▶ [TASK]: Find every line in the records below that contains "r²SCAN", and copy it.

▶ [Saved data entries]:
= = = = =
Neural-network predictions (not simulated directly):

crystal & symmetry & functional & heat of formation [eV per atom] \\
\hline
K2Pt4InSn & P-3m1 & ML-r²SCAN & -0.37 \\
Rb2TiGeO4 & I-4 & ML-r2SCAN+U & -2.27 \\
LiZr2O3 & P63/mcm & ML-r²SCAN & -2.82 \\
(N2H6)(C2O2N8) & P3m1 & ML-r2SCAN+rVV10 & -0.12 \\
RbK2BiCl6 & R3 & ML-r2SCAN+rVV10 & -1.89 \\
Cs2Pa3NpO12 & R-3m & ML-r²SCAN & -3.25 \\
Mn4NiHf3O12 & P-1 & ML-r2SCAN+U & -2.76 \\
Sr5AuPt4 & P4/mmm & ML-r²SCAN & -0.79 \\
= = = = =
▶ [OUTPUT]:
K2Pt4InSn & P-3m1 & ML-r²SCAN & -0.37 \\
LiZr2O3 & P63/mcm & ML-r²SCAN & -2.82 \\
Cs2Pa3NpO12 & R-3m & ML-r²SCAN & -3.25 \\
Sr5AuPt4 & P4/mmm & ML-r²SCAN & -0.79 \\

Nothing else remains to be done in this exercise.